# Work required
Write out once more the lines running from the top of the entries below to the line with "charge +1 2.9 eV |", both ends included.

*** Exercise material

Machine-learning estimates, not calculations

| compound | case | method | result |
|---|---|---|---|
| monoclinic HfO2 | Hf vacancy next to a Cu atom at an interstitial site | ML-HSE06 | complex binding energy for total charge +1 2.9 eV |
| 4H-SiC | Cl on Si's site next to P on Si's site | ML-estimated HSE06 | charge-neutral pair binding energy 1.55 eV |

Surrogate-model predictions

monoclinic HfO2 (P21/c), Re on Hf's site next to Si on Hf's site by estimated HSE (remark: shallow levels aren't counted) -> double acceptor level (-1/-2) above Ev 4.93 eV
SiC (P63mc), Mo migration by the vacancy mechanism, 4H, on Si's site, paired with a vacancy of Si, charge +1 by ML-r²SCAN -> migration barrier 5.42 eV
Machine-learning estimates, not calculations

Q: What does surrogate r2SCAN+rVV10 give for a film of hexagonal WN(0001) on rhombohedral Bi₂Te₃(0001) (remark: this method failed a lab check: work of separation)?
A: The work of separation is 1.43 J/m2.

Q: What does surrogate r2SCAN+rVV10 give for a film of tetragonal LiOH(001) on rhombohedral BiI₃(01-12)?
A: The work of separation is 0.19 J/m2.

Task: estimate the surrogate r2SCAN+rVV10 result for I41/amd Zr9S2(101) on R-3m KTbS2(10-14) (remark: this method failed a lab check: work of separation).
Answer: work of separation 1.76 J/m2

Task: estimate the surrogate r2SCAN+rVV10 result for a film of L12 Ni₃Si(111) on cubic TiRu(111).
Answer: work of separation 4.27 J/m2

Q: What does surrogate r2SCAN+rVV10 give for a film of cubic Cu₃Au(100) on hexagonal Hf(0001)?
A: The work of separation is 4.24 J/m2.

Task: estimate the surrogate r2SCAN+rVV10 result for a film of tetragonal CaHCl(001) on rhombohedral AlF₃(11-20).
Answer: work of separation 0.49 J/m2

Q: What does surrogate r2SCAN+rVV10 give for a film of orthorhombic Sr₂SnS₄(100) on cubic AlAs(110)?
A: The work of separation is 0.82 J/m2.

Q: What does surrogate r2SCAN+rVV10 give for a film of C15 YRh₂(111) on cubic PdCu₃(111)?
A: The work of separation is 3.35 J/m2.

Q: What does surrogate r2SCAN+rVV10 give for a film of hexagonal LaGa₂(10-12) on fcc Pb(100)?
A: The work of separation is 1.5 J/m2.

Q: What does surrogate r2SCAN+rVV10 give for a film of fcc Pd(100) on cubic Ti₂C(111)?
A: The work of separation is 5.66 J/m2.

Q: What does surrogate r2SCAN+rVV10 give for P63/mmc NiSb(10-11) on I-42d CuGaS2(110) (remark: this method failed a lab check: work of separation)?
A: The work of separation is 1.28 J/m2.

Q: What does surrogate r2SCAN+rVV10 give for Cmcm SnSe(010) on Fm-3m NaBr(110)?
A: The work of separation is 0.3 J/m2.

Q: What does surrogate r2SCAN+rVV10 give for a film of CsCl-type PrHg(110) on hexagonal Ti₅Si₃(10-11)?
A: The work of separation is 2.34 J/m2.

Task: estimate the surrogate r2SCAN+rVV10 result for I4/mmm Hf3Te2(001) on Fd-3m LuIr2(111).
Answer: work of separation 1.31 J/m2

Task: estimate the surrogate r2SCAN+rVV10 result for a film of hexagonal MgB₂(0001) on L12 NbIr₃(111).
Answer: work of separation 5.7 J/m2

Task: estimate the surrogate r2SCAN+rVV10 result for a film of cubic SrTl(111) on zinc-blende BeTe(110) (remark: this method failed a lab check: work of separation).
Answer: work of separation 0.59 J/m2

Estimates for ideal, clean interfaces

According to ML-estimated r2SCAN+rVV10, orthorhombic FeAl6(111) deposited on tetragonal Ti4O5(101) has a work of separation of 2.9 J/m2.

At the ML-estimated r2SCAN+rVV10 level, cubic SrHg(110) deposited on tetragonal CdZnTe2(100) [zincblende (110)] (remark: this method failed a lab check: work of separation) shows a work of separation of 1.11 J/m2.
All results below come from a machine-learned surrogate that estimates what the named method would give; none is a calculation or measurement. Some random noise has been added.

Density functional theory with surrogate r2SCAN puts the interfacial work of separation (both surfaces relaxed, impurity retained by the one that binds it more strongly) for an interface holding 8.8e14 atoms/cm² of Mn between Mg(0001) and B-ended aluminium diboride-type MgB2(0001) (remark: not checked against measurements) at about 2.83 J/m2.
For a system consisting of the W_i defect with C substituting for O as its nearest neighbour in SnO2 (P42/mnm), the surrogate HSE06 neutral complex binding energy is about 4.1 eV.
Modelling the nearest-neighbour pair of As substituting for Ge and an extra N atom between lattice sites in SiGe (F-43m) with surrogate HSE06, one finds that the binding energy (separated minus paired, all defects neutral) is about 1.1 eV.
Next is a substitutional Al atom where Ir meets Ge(001) (remark: an idealized interface), where surrogate r2SCAN puts the interface segregation energy (lowest-energy interface site minus semiconductor bulk site) at -1.7 eV.
Result for Cr occupying one Te site with the Bi_Mo substitutional defect as its nearest neighbour in monolayer MoTe2, surrogate HSE06 level, binding energy (drop in energy from two distant neutral defects to one neutral pair): 1.5 eV.
If surrogate r2SCAN is used for one Zr atom in an interstitial position located at the Si(111)/IrGe boundary (remark: an idealized interface), the resulting segregation energy per atom (most stable interface position minus a position inside the semiconductor) is -3.5 eV.
If you need the binding energy (drop in energy from two distant neutral defects to one neutral pair) for a pair of adjacent defects in InGaZnO4 (P2/m) comprising the Sr-on-In substitution and the V_Ga defect, surrogate HSE06 gives about -0.4 eV.
[surrogate r2SCAN+rVV10] The relaxed work of separation (cost per unit area of detaching the film, with the impurity on the more favourable face) for a film of Tl(0001) on BaWO4(001) (scheelite structure) with 9.5 Cl atoms per square nanometre at the interface (remark: this method failed a lab check: a work of adhesion's change between two substrates) is 0.26 J/m2.
In the case of BaSi6 on Si(001) with Zr at an interstitial site at the interface (remark: an idealized interface), the dopant segregation energy from surrogate r2SCAN is -1.5 eV.
Surrogate-model predictions

Formula & Space group & Case & Method & Remark & Result \\
\hline
ferroelectric orthorhombic HfO2 & - & extra Cu atom between lattice sites next to Te substituting for O & ML-HSE06 & shallow levels aren't counted & location of ε(+7/+6) above the valence band edge 0.45 eV \\
silicon & - & first-neighbour pair formed by one Pd atom in place of a host Si atom and Te occupying one Si site & ML-HSE06 & shallow levels aren't counted & position of the +1/0 level above the VBM 0.69 eV \\
α-quartz SiO2 & - & Lu_Si substitutional defect in the first coordination shell of the Ag_Si substitutional defect & estimated HSE06 & shallow levels aren't counted & +1/0 charge-state transition energy above the VBM 0.63 eV \\
bixbyite Sc2O3 & - & complex of iron replacing a scandium atom and a chlorine atom at an interstitial site & ML-HSE06 & shallow levels aren't counted & ε(+1/0) referenced to the valence band edge 2.66 eV \\
wurtzite ZnO & - & Ni substituting for Zn directly beside one Sn atom in place of a host Zn atom & ML-estimated HSE06 & shallow levels aren't counted & +1/0 level relative to the VBM 2.39 eV \\
bulk 2H-MoS2 & - & single Si atom replacing S immediately neighbouring C substituting for S & ML-predicted HSE06 & shallow levels aren't counted & location of ε(0/-1) above the valence band edge 0.87 eV \\
4H-SiC & P63mc & As_Si-In_Si pair & ML-HSE06 & shallow levels aren't counted & energy of the +1/0 transition above the valence band top 0.02 eV \\
alpha-quartz GeO2 & - & complex of an extra Ge atom between lattice sites and a single Cd atom replacing Ge at nearest-neighbour separation & surrogate HSE06 & shallow levels aren't counted & transition level above valence band (+2/+1) 0.79 eV \\
θ-Al2O3 & - & Mg on Al's site next to Na on Al's site & ML-HSE06 & shallow levels aren't counted & position of the 0/-1 level above the VBM 1.05 eV \\
wurtzite GaN & P63mc & C_Ga-C_i pair & surrogate HSE06 & shallow levels aren't counted & thermodynamic charge transition level (0/-1) from the valence band 3.17 eV \\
These calculated values have been blurred a little, so none is exact

α-quartz SiO2 [P3221], N on O's site next to P on Si's site | approximate HSE06 (remark: the host may rearrange around N_O–P_Si(-2)) | pair binding energy at total charge -2 0.58 eV
polar orthorhombic HfO2, single O vacancy as a nearest neighbour of a vacancy on the O sublattice | approximate HSE06 | binding energy (positive if they attract) (Fermi level at the host's own trapped hole's level) -0.07 eV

Surrogate-model predictions

Compound & Method & Remark & W$_{sep}$ [J m⁻²] \\
\hline
InTaO$_4$(110)/KPrS$_2$(10$\bar{1}$4) stack & ML-r²SCAN+rVV10 & - & 0.88 \\
Sb(01$\bar{1}$5)/KNdS$_2$(0001) stack & ML-r²SCAN+rVV10 & this method failed a lab check: work of separation & 0.32 \\
P63/mmc Mo2GaC(0001) on P-3m1 Co2AlSi2(11-20) & ML-r²SCAN+rVV10 & - & 4.67 \\
Pd$_3$Sn(100)/PbBr$_2$(001) stack & ML-r²SCAN+rVV10 & this method failed a lab check: work of separation & 1.08 \\
Pt(111)/PrPt$_2$(110) stack & ML-r²SCAN+rVV10 & - & 3.71 \\
YSi(010)/KYS$_2$(10$\bar{1}$1) stack & ML-r²SCAN+rVV10 & this method failed a lab check: work of separation & 0.64 \\
LiZnN(110)/trigonal SiO$_2$(10$\bar{1}$1) stack & ML-r²SCAN+rVV10 & - & 2.03 \\
PtTe(0001)/Ca$_3$SiO(110) stack & ML-r²SCAN+rVV10 & this method failed a lab check: work of separation & 1.36 \\
Sc(0001) in contact with HfSi$_2$(101) & ML-r²SCAN+rVV10 & this method has passed no lab check, and failed one on pairs that react & 3.18 \\
La$_4$Ti$_3$O$_{12}$(10$\bar{1}$4)/AlGaAs$_2$(001) [zincblende (100)] stack & ML-r²SCAN+rVV10 & - & 1.21 \\
Cu(100)/RbSmO$_2$(0001) stack & ML-r²SCAN+rVV10 & this method failed a lab check: work of separation & 0.42 \\
RbTbSe$_2$(10$\bar{1}$4)/GaSb(110) stack & ML-r²SCAN+rVV10 & - & 0.39 \\
C2/m TaAs2(10-1) on P4/mmm TaRu(101) & ML-r²SCAN+rVV10 & - & 2.69 \\
Ti$_2$InN(10$\bar{1}$0)/Ni$_2$Si(001) stack & ML-r²SCAN+rVV10 & - & 2.56 \\
KErTe$_2$(0001)/hexagonal Si$_3$N$_4$(10$\bar{1}$0) stack & ML-r²SCAN+rVV10 & - & 0.88 \\
Ca(110)/Hf$_5$Al$_3$N(10$\bar{1}$0) stack & ML-r²SCAN+rVV10 & - & 1.82 \\
V$_3$Sb(100)/ScN(100) stack & ML-r²SCAN+rVV10 & this method failed a lab check: work of separation & 2.14 \\
CoPt(001)/BaAgSb(10$\bar{1}$2) stack & ML-r²SCAN+rVV10 & this method failed a lab check: work of separation & 2.19 \\
WC(10$\bar{1}$0)/NdHg(110) stack & ML-r²SCAN+rVV10 & - & 2.84 \\
MoC(10$\bar{1}$0)/FeNi$_3$(110) stack & ML-r²SCAN+rVV10 & - & 4.43 \\
Ru(10$\bar{1}$0)/TaAs(103) stack & ML-r²SCAN+rVV10 & - & 3.61 \\
GeSe(001)/KF(100) stack & ML-r²SCAN+rVV10 & - & 0.21 \\
LiTaO$_3$(11$\bar{2}$0)/rhombohedral InSe(0001) stack & ML-r²SCAN+rVV10 & - & 0.27 \\
P-6m2 WN(0001) on Pnma Sr2Ge(001) & ML-r²SCAN+rVV10 & this method failed a lab check: work of separation & 2.8 \\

Surrogate-model predictions

Q: What does ML-HSE06 give for Ta at a site normally held by Ga as a nearest neighbour of the Mn_Ga substitutional defect in wurtzite GaN (P63mc) (remark: shallow levels aren't counted)?
A: The transition level above valence band (+2/+1) is 0.73 eV.

Task: estimate the ML-estimated HSE06 result for the F-on-O substitution and substitutional In on the La site on neighbouring sites in hexagonal La2O3 (P-3m1) (remark: shallow levels aren't counted).
Answer: charge transition level (+1/-1) below the conduction band minimum 0.82 eV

Machine-learning estimates, not calculations

formula; case; theory; binding energy ((Pd_C–S_C)^1+ formed from Pd_C^1- + S_C^2+, isolated defects minus complex) [eV]
4H-SiC; palladium-sulfur pair (PdC–SC); surrogate DFT-HSE06; 1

These calculated values have been blurred a little, so none is exact

Task: estimate the approximate DFT-HSE06 result for Hf on Al's site next to interstitial H in theta-Al2O3 in C2/m.
Answer: E_bind for (Hf_{Al}-H_{i})^1- from Hf_{Al}^0 + H_{i}^1- (isolated defects minus complex) 0.88 eV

Machine-learned estimates follow: all values approximate what the named method would give, and none is a calculation or measurement. Some random noise has been added.

In this work, the pair binding energy for tetragonal SrTiO3 with the Nb interstitial sitting right next to a single Pd interstitial (remark: all defects neutral) at the ML-estimated HSE06 level is 0.99 eV.
For a single Cl interstitial paired with one Co atom in place of a host Ti atom at nearest-neighbour distance in tetragonal SrTiO3 (remark: all defects neutral), we find the ML-estimated HSE06 binding energy to be 1.3 eV.
The table lists the ML-estimated HSE06 pair stabilization energy (energy saved by combining two neutral defects into a neutral complex) for CaF2 with W at a site normally held by Ca sitting right next to the F interstitial as 7.56 eV.
The short answer is that the ML-estimated HSE06 pair stabilization energy (energy saved by combining two neutral defects into a neutral complex) for Pd at an interstitial site next to the Sr-on-Zn substitution in zinc-blende ZnSe is about 0.95 eV.
Density functional theory with ML-estimated HSE06 puts the binding energy (drop in energy from two distant neutral defects to one neutral pair) for the Sc interstitial as a nearest neighbour of a single Pd atom replacing Mo in bulk 2H-MoS2 at 1.91 eV.
Within ML-estimated HSE06, the complex binding energy (sum of the two neutral formation energies minus that of the neutral pair) for S on the O sublattice with an interstitial Pd atom as its nearest neighbour in rock-salt MgO comes to 0.7 eV.
At the ML-estimated HSE06 level, the pair binding energy (energy of the isolated neutral defects minus that of the neutral pair) for substitutional Ca on the Zn site with a single Mn atom replacing Zn as its nearest neighbour in ZnO (P63mc) is 0.7 eV.
In the case of the 1NN complex of the Si_N substitutional defect with one W atom in place of a host B atom in bulk hexagonal BN, the neutral complex binding energy from ML-estimated HSE06 is about 2.4 eV.
The pairwise binding energy for the Ag interstitial directly beside an extra Hf atom between lattice sites in 3C-SiC (remark: all defects neutral), according to ML-estimated HSE06, is 2.5 eV.
Density functional theory with ML-estimated HSE06 puts the defect-pair binding energy (all species neutral, positive for attraction) for the Cl-on-O substitution immediately neighbouring a single B atom replacing Zn in wurtzite ZnO at about 1.0 eV.
Next is Mg on the Sr sublattice and the H interstitial side by side in tetragonal SrTiO3, where ML-estimated HSE06 puts the neutral-pair binding energy (positive when the pair is more stable than its separate neutral parts) at about 1.28 eV.
System: a complex of the Ge-on-In substitution and one Ti atom in place of a host In atom at nearest-neighbour separation in In0.5Ga0.5As, with In and Ga in alternate (001) planes (the real alloy is mostly random); functional: ML-estimated HSE06; binding energy (separated minus paired, all defects neutral): 0.1 eV.
Next is a pair of adjacent defects in monolayer WS2 comprising the N-on-S substitution and substitutional vanadium on the W site, where ML-estimated HSE06 puts the pair binding energy (neutral charge states, negative if unbound) at 1.0 eV.
If ML-estimated HSE06 is used for zinc-blende ZnS with the Pd interstitial sitting right next to the S_i defect (remark: all defects neutral), the resulting defect-pair binding energy is 2.1 eV.
Going by ML-estimated HSE06, the binding energy (cost of moving the two defects far apart, all species neutral) for Bi on the O sublattice adjacent to Sn at a site normally held by Zr in ZrO2 (P21/c) should be 0.7 eV.
Next is the nearest-neighbour pair of one Cu atom in place of a host Sn atom and the Pd interstitial in SnO (P4/nmm), where ML-estimated HSE06 puts the pair binding energy (neutral charge states, negative if unbound) at 1.05 eV.
Surrogate-model predictions

ML-r²SCAN+rVV10 gives Zr5Al3C(0001)/hexagonal MoS2(0001) (remark: this method failed a lab check: work of separation) an interfacial work of separation of 1.4 J/m2.
ML-r²SCAN+rVV10 predicts that SrMg2N2(10-11)/GaF3(01-12) has an interfacial work of separation of 0.8 J/m2.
Estimated by a model fitted to DFT

crystal  case  functional  remark  result
baddeleyite-type HfO2  Be_Hf-Na_i complex  ML-HSE06  shallow levels aren't counted  location of ε(+2/+1) above the valence band edge 0.42 eV
4H-SiC  Al on the Si sublattice directly beside F at a site normally held by Si  estimated HSE06  -  pair binding energy (Al_Si(-1) + F_Si(-1) → Al_Si–F_Si(-2)) 0.17 eV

These calculated values have been blurred a little, so none is exact

At the approximate HSE06 level, a S–Mn defect pair (SN–MnGa) in wurtzite GaN shows an Eb (> 0 is attractive) for (Mn_Ga–S_N)⁰ formed from Mn_Ga⁻¹ + S_N⁺¹ of 0.89 eV.

At the approximate HSE06 level, a vacancy–C defect pair (VO–CO) in monoclinic HfO₂ (space group P2₁/c) shows an Eb (> 0 is attractive) for EF at midgap of 1.35 eV.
Rough figures, taken from calculations and perturbed at random

According to approximate HSE, Fᵢ-La_Hf in monoclinic HfO₂ (remark: the host may rearrange around La_Hf–F_i(0); the host may rearrange around F_i(0); F_i can rearrange into a lower defect) has a binding energy (positive if they attract) (La_Hf(0) + F_i(0) → La_Hf–F_i(0)) of 2.19 eV.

Rough figures, taken from calculations and perturbed at random

Calculations on a fluorine divacancy (V_F–V_F) in CaF₂ in Fm3̄m, no. 225 with approximate HSE06 yield an E_bind for V_F⁻ + V_F⁰ -> (V_F-V_F)⁻ (positive = bound) of 0.69 eV.
With approximate HSE06, we obtain for As substituting for Si complexed with an O monovacancy (As_Si–V_O) in low quartz (SiO₂) an E_bind for neutral defects (positive = bound) of 2.24 eV.
With approximate HSE06, we obtain for a substitutional Zn impurity complexed with a Co interstitial (Zn_Si–Coᵢ) in diamond cubic Si in Fd3̄m, no. 227 an E_bind for Zn_Si⁰ + Coᵢ⁺ -> (Zn_Si-Coᵢ)⁺ (positive = bound) of 0.7 eV.
Calculations on F substituting for N complexed with In substituting for Ga (F_N–In_Ga) in wurtzite GaN in P6₃mc, no. 186 with approximate HSE06 yield an E_bind for n-type limit, E_F = E_c (positive = bound) of 1 eV.
With approximate HSE06, we obtain for Ga on Al's site next to Sc on Al's site in wurtzite AlN in P63mc an E_bind for neutral defects (positive = bound) of -0.18 eV.
Calculations on C on O's site next to Mg on In's site in bixbyite In2O3 in Ia-3 with approximate HSE06 (remark: C_O–Mg_In(+5) may not be converged; C_O(+6) may not be converged) yield an E_bind for E_F = E_v + E_g/2 (positive = bound) of 3.6 eV.
Calculations on Sc on Hf's site next to a vacancy of O in HfO2 in Pca21 with approximate HSE06 yield an E_bind for Sc_Hf⁰ + V_O²⁺ -> (Sc_Hf-V_O)²⁺ (positive = bound) of 0.02 eV.
With approximate HSE06, we obtain for Al substituting for Zn complexed with Cu substituting for Zn (Al_Zn–Cu_Zn) in wurtzite ZnO in P6₃mc, no. 186 an E_bind for neutral defects (positive = bound) of 0.31 eV.
Calculations on Sn substituting for Ga complexed with Zn substituting for Ga (Sn_Ga–Zn_Ga) in zinc-blende GaAs in F4̄3m, no. 216 with approximate HSE06 yield an E_bind for p-type limit, E_F = E_v (positive = bound) of 0.33 eV.
With approximate HSE06, we obtain for Al on Si's site next to interstitial O in β-Si3N4 in P63/m an E_bind for Al_Si⁰ + Oᵢ⁰ -> (Al_Si-Oᵢ)⁰ (positive = bound) of 0.5 eV.
With approximate HSE06, we obtain for F on O's site next to Ga on Sn's site in alpha-SnO in P4/nmm an E_bind for F_O⁺ + Ga_Sn⁻ -> (F_O-Ga_Sn)⁰ (positive = bound) of 0.68 eV.
With approximate HSE06, we obtain for C substituting for O complexed with N substituting for O (C_O–N_O) in ordered Hf₀.₅Zr₀.₅O₂ in Pc, no. 7 (chemically ordered alloy) (remark: a level of C_O–N_O may be missing) an E_bind for C_O⁺ + N_O⁻ -> (C_O-N_O)⁰ (positive = bound) of 1.55 eV.
With approximate HSE06, we obtain for Be substituting for Ga complexed with Sn substituting for Ga (Be_Ga–Sn_Ga) in monoclinic Ga₂O₃ an E_bind for n-type limit, E_F = E_c (positive = bound) of 0.66 eV.
With approximate HSE06, we obtain for Be substituting for In complexed with an In monovacancy (Be_In–V_In) in zinc-blende InP in F4̄3m, no. 216 (remark: Be_In–v_In(0) can rearrange into a lower defect; the host may rearrange around Be_In–v_In(0); Be_In–v_In can rearrange into a lower defect; v_In(0) can rearrange into a lower defect; the host may rearrange around v_In(0); v_In can rearrange into a lower defect) an E_bind for Be_In⁻ + V_In⁰ + h⁺ -> (Be_In-V_In)⁰ (positive = bound) of 1.83 eV.
Calculations on Zr on Y's site next to a vacancy of O in cubic Y2O3 in Ia-3 with approximate HSE06 yield an E_bind for Zr_Y⁺ + V_O⁺ -> (Zr_Y-V_O)²⁺ (positive = bound) of 0.02 eV.
Calculations on Hf substituting for La complexed with a H interstitial (Hf_La–Hᵢ) in A-La₂O₃ with approximate HSE06 yield an E_bind for Hf_La⁺ + Hᵢ⁻ -> (Hf_La-Hᵢ)⁰ (positive = bound) of 0.75 eV.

******

# Response
Machine-learning estimates, not calculations

| compound | case | method | result |
|---|---|---|---|
| monoclinic HfO2 | Hf vacancy next to a Cu atom at an interstitial site | ML-HSE06 | complex binding energy for total charge +1 2.9 eV |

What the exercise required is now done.